- [What is being asked]
Whenever a line of the listing contains the string "tensile", return that line.

- [Excerpted data]
○ ○ ○

DFT results

transition-state theory on HSE06-D3(BJ)//r2SCAN+rVV10 predicts that the etch step (*O)3Si(SH) + HF(g) + H2O(g) → (*O)3SiF + H2O(g) + H2S(g) (HF replacing SH, with H2O as the proton's relay) on α-cristobalite SiO2(101) with 4.9 single silanols per nm² (1.63 nm² cell) (remark: r2SCAN+rVV10 missed its lab check on barriers) has a log10 of the rate constant of crossing the barrier in s⁻¹ (from the adsorbed state, 25 °C) of -10.4, a log10 of the rate constant of crossing the barrier in s⁻¹ (from the adsorbed state, 250 °C) of -1.2 and a log10 of the rate constant of crossing the barrier in s⁻¹ (from the adsorbed state, 600 °C) of 3.7. transition-state theory on HSE06-D3(BJ)//r2SCAN+rVV10 predicts that the reaction Ge2H6(g) → Ge2H5* + H* (dissociative adsorption) at the two atoms of one dimer (bare Si and bare Si) on 2×1-reconstructed Si(001), otherwise H-terminated (slab model with a 2.36 nm² lateral cell) (remark: r2SCAN+rVV10 missed its lab check on barriers) has a log10 of the rate constant of crossing the barrier in s⁻¹ (from the adsorbed state, 800 °C) of 11.3 and a log10 of the rate constant of crossing the barrier in s⁻¹ (from the adsorbed state, 1000 °C) of 11.5. transition-state theory on HSE06-D3(BJ)//r2SCAN+rVV10 gives the reaction Si2H6(g) → SiH3* + SiH3* (dissociative adsorption) at the two atoms of one dimer (bare Ge and bare Ge) on 2×1-reconstructed Si(001), otherwise H-terminated (slab model with a 2.36 nm² lateral cell) (remark: r2SCAN+rVV10 missed its lab check on barriers) a log10 of the rate constant of crossing the barrier in s⁻¹ (from the adsorbed state, 800 °C) of 8.5 and a log10 of the rate constant of crossing the barrier in s⁻¹ (from the adsorbed state, 1000 °C) of 9.0.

stannite copper zinc silicon sulfide, N_S defect, at the allowed chemical potentials that minimize its formation energy | r²SCAN with HSE06 band edges | formation energy with Fermi level in mid gap: 1.91 eV
ScOsGe (space group P-62m) | DFT-r2SCAN | computed band gap with spin-orbit coupling: 0.00 eV
ordered Hf0.5Zr0.5O2 (space group Pc, No. 7), Si_Hf-Va_Zr complex, chemically ordered alloy | DFT-HSE06 (remark: the host may rearrange around Si_Hf–v_Zr(-1); Si_Hf–v_Zr can rearrange into a lower defect) | net spin moment (charge -1): 1 μB
ordered Ba0.25Sr0.75O (space group Cmmm, No. 65), Va_Ba defect | r²SCAN with HSE06 band edges (remark: further charges may be stable) | unpaired electrons (charge -1): 1 | unpaired electrons (charge -2): 0.00
pseudocubic Si3P4 (space group P-43m), Si vacancy, in the growth that favours it most | r²SCAN with HSE06 band edges (remark: further charges may be stable) | formation energy with Fermi level in mid gap: 1.56 eV
Zr3Sb (space group I-4, No. 82), (110) surface, Zr termination above Zr and ZrSb | DFT-r2SCAN | tensile surface stress averaged over directions: 0.2 N/m
K2MnS2 (space group Ibam, No. 72), (110) surface, K termination above S, from the bulk band edges | r²SCAN+rVV10 | ionization energy: 2.48 eV
Gd0.25La1.75CuO4 (space group I4/mmm, No. 139), statistically disordered mixed crystal | DFT-HSE06 | computed band gap: 2.26 eV
MgHf2O5 (space group Cmcm, No. 63), (100) surface, MgHf2O5 termination above MgHf2O5, from the bulk band edges | DFT-HSE06 | electron affinity: 0.78 eV
InZrI6 (space group C2) | r²SCAN+rVV10 | volume: 40.1 Å³ per atom
zinc telluride (ZnTe) (space group F-43m, No. 216), Al_Zn-Cl_Te complex | DFT-HSE06 (remark: Al_Zn–Cl_Te(-2) can rearrange into a lower defect; the host may rearrange around Al_Zn–Cl_Te(-2); Al_Zn–Cl_Te can rearrange into a lower defect; shallow levels aren't counted) | lowest stable charge: -2 e
LaMg4Rh (space group Pmma, No. 51), (100) surface, a half layer of Mg termination above Mg and Mg and, on the other side, a half layer of Mg termination above LaMgRh | DFT-r2SCAN | mean surface energy: 0.94 J/m² | mean tensile surface stress averaged over directions: 0.6 N/m
Li2TcI6 (space group R-3, No. 148) | r²SCAN+rVV10 | formation energy: -0.75 eV per atom
BaBe2Si2O7 (space group Pmn2_1, No. 31), hole self-trapping | DFT-r2SCAN | trapping energy: 0.97 eV | level above valence band: 2.41 eV | distortion energy: 1.44 eV
BiTa3O9 (space group P21/m) | DFT-r2SCAN | nearest neighbours (Ta–O): 1.84 Å | nearest neighbours (Bi–O): 2.41 Å
Hf3ZnN (space group Cmcm, No. 63), (010) surface, Zn termination above 2 Hf | DFT-r2SCAN | surface energy: 2.20 J/m²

○ ○ ○

- [Output for this task]
Zr3Sb (space group I-4, No. 82), (110) surface, Zr termination above Zr and ZrSb | DFT-r2SCAN | tensile surface stress averaged over directions: 0.2 N/m
LaMg4Rh (space group Pmma, No. 51), (100) surface, a half layer of Mg termination above Mg and Mg and, on the other side, a half layer of Mg termination above LaMgRh | DFT-r2SCAN | mean surface energy: 0.94 J/m² | mean tensile surface stress averaged over directions: 0.6 N/m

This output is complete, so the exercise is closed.